Your assignment
Below are the entries. Transcribe exactly the lines from the one with "Remark | Result |" through the one with "ΔH_f 3.0 eV |", ends included, and leave out all others.

(Stored items)

▶

Neural-network predictions for possibly hypothetical materials

| Compound | Space group | Case | Theory | Remark | Result |
|---|---|---|---|---|---|
| CdSe | F-43m | V(Se)^× defect, μ_Se at the Se-rich limit | ML-hybrid DFT (HSE06) | - | defect formation enthalpy ΔH_f 3.0 eV |
| a-Al2O3–crystalline Ti3MoC4 interface | - | - | ML-DFT (r2SCAN) | a learned potential made the glass | work per unit area to separate the interface without relaxation 1.0 J m-2 |
| MgGa2 | P-3m1 | (11-20) slab | ML-DFT (r2SCAN) | - | surface energy γ 0.6 J m-2 |
| Ba6Na11La11 | C2/m | - | ML-r2SCAN+rVV10 | - | E_f 0.1 eV atom⁻¹ |
| Ru5Co2 | R-3m | (11-20) slab | ML-DFT (r2SCAN) | - | E_ads of HCOO (r2SCAN) -2.1 eV |
| interface of AlAsSb (12.5% Sb) with AlP, strained to GaAs (001) | - | - | ML-HSE06 + spin-orbit coupling | this method failed a lab check | conduction band offset of AlP with respect to AlAs0.875Sb0.125 -0.4 eV |
| La4NbNi4O15 | R-3 | V(O)^× defect, μ_O at the O-rich limit | ML-r2SCAN+U | - | defect formation enthalpy ΔH_f 1.5 eV |
| amorphous Si54Hf27Ta19 oxide | - | - | ML-r2SCAN+rVV10 | a learned potential made the glass | mass density (ρ) 4.9 g cm⁻³ |
| CdSe(10-10)–Pt3Si interface | - | - | ML-DFT (r2SCAN) | - | interface energy per unit area 0.9 J m-2 |
| a-HfO2–Nb3Ca interface | - | - | ML-DFT (r2SCAN) | a learned potential made the glass | work per unit area to separate the interface without relaxation 2.7 J m-2 |
| interface of Al0.0625Ga0.9375As0.125Sb0.875 with InAsP (56.25% P), strained to InAs (001) | - | - | ML-HSE06 + spin-orbit coupling | this method failed a lab check | valence band offset of Al0.0625Ga0.9375As0.125Sb0.875 with respect to InAs0.4375P0.5625 0.7 eV |
| RbLaSiSe4 | P2_1/m | - | ML-r2SCAN+rVV10 | - | electron effective mass m* 1.2 mₑ |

◀

Answer
| Compound | Space group | Case | Theory | Remark | Result |
|---|---|---|---|---|---|
| CdSe | F-43m | V(Se)^× defect, μ_Se at the Se-rich limit | ML-hybrid DFT (HSE06) | - | defect formation enthalpy ΔH_f 3.0 eV |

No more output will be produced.